Look through the records below for the line with "Task: estimate the ML-DFT". Return that line and each one after it up to and including the line with "Q: What does ML-DFT (r2SCAN) give for Ba8Ca4O17", exactly.

Data records
—————
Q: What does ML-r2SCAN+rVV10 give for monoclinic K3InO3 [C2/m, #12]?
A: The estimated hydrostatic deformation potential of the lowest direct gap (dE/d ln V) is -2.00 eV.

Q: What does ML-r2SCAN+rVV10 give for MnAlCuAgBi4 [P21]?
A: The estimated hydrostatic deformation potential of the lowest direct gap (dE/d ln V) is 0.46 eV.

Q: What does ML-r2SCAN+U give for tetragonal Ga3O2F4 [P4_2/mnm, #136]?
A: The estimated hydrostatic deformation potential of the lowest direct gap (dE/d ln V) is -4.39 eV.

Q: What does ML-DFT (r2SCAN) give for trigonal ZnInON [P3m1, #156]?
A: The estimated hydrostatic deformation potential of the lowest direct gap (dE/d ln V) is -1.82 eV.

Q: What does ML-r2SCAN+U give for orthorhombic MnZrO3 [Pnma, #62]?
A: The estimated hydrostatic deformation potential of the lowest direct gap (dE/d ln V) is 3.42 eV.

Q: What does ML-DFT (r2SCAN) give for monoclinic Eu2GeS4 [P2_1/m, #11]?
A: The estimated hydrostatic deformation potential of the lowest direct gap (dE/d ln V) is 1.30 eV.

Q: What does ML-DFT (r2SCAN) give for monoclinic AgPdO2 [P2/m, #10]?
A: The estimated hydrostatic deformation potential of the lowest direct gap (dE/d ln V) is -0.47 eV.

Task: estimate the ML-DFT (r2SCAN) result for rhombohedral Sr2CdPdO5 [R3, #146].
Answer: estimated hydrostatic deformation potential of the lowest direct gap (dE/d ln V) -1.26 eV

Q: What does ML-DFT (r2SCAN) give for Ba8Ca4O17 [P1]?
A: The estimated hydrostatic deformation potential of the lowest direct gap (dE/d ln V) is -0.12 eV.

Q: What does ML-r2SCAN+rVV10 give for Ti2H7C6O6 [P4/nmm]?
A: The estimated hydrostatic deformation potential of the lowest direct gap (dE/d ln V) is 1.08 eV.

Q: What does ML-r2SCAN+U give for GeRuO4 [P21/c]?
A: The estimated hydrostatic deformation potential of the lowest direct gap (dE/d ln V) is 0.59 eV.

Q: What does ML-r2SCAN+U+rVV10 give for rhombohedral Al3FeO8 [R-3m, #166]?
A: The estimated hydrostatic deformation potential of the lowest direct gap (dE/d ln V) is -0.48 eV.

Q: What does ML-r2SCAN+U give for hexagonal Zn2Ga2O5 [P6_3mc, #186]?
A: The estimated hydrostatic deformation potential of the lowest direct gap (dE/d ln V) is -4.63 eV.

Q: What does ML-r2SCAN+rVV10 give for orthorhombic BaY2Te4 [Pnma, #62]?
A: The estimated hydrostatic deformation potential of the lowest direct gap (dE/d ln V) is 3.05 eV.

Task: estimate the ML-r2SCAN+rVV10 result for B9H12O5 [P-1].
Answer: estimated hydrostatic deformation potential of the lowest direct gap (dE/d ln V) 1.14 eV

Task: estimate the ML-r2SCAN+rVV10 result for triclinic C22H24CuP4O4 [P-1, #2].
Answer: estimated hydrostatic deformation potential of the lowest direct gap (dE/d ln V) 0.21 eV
—————
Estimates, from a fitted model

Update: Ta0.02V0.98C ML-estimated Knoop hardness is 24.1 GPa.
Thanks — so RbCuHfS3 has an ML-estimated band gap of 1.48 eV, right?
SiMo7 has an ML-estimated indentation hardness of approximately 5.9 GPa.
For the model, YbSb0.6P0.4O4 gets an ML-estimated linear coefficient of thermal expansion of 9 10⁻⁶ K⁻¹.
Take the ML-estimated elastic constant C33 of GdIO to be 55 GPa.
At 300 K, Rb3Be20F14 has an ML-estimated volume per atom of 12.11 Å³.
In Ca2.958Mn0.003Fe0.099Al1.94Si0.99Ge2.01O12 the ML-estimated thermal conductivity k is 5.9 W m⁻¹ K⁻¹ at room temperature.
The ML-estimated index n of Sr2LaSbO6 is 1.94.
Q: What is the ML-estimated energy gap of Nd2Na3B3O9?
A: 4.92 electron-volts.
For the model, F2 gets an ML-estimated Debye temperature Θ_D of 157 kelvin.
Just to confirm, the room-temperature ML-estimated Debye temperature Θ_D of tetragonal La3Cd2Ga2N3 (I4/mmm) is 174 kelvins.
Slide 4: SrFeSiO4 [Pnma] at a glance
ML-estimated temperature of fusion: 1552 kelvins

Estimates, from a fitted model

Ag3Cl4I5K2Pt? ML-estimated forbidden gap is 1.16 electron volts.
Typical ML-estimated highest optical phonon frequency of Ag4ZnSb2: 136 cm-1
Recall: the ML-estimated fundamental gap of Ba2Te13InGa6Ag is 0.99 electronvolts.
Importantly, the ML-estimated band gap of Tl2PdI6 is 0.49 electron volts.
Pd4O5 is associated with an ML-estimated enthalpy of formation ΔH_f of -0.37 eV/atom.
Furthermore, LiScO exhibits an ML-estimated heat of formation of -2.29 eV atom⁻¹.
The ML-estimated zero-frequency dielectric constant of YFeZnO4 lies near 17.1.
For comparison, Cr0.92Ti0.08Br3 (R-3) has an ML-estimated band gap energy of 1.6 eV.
—————
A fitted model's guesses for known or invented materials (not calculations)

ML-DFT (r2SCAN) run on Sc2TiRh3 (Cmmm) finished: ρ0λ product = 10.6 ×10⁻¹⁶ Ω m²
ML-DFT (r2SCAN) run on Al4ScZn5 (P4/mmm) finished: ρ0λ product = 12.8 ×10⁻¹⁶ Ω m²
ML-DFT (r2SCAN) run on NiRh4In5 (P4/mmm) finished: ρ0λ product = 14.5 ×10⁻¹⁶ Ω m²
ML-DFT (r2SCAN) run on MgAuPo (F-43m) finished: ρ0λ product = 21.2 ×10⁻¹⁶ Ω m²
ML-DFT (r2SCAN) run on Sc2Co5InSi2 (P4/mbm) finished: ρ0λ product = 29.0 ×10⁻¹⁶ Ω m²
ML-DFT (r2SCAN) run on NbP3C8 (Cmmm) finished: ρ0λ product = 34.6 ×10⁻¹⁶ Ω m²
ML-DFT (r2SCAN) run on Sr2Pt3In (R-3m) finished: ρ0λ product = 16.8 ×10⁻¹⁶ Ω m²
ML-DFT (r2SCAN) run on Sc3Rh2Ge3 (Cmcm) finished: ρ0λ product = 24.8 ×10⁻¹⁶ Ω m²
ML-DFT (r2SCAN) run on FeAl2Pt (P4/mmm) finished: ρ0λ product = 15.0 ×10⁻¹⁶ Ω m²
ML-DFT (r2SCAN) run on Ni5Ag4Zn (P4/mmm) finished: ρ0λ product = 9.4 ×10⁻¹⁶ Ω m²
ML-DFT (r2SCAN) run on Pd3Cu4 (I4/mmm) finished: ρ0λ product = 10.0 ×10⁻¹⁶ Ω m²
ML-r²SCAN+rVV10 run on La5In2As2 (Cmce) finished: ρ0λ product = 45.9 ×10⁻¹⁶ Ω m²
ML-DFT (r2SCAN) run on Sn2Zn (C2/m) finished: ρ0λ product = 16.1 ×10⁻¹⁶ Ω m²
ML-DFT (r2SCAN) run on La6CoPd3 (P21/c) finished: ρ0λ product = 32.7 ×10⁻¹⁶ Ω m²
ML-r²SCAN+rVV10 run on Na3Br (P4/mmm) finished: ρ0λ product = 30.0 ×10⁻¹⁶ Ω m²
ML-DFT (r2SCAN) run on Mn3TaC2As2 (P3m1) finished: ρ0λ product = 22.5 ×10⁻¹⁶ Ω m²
—————
### COMPLETED EXERCISE:
Task: estimate the ML-DFT (r2SCAN) result for rhombohedral Sr2CdPdO5 [R3, #146].
Answer: estimated hydrostatic deformation potential of the lowest direct gap (dE/d ln V) -1.26 eV

Q: What does ML-DFT (r2SCAN) give for Ba8Ca4O17 [P1]?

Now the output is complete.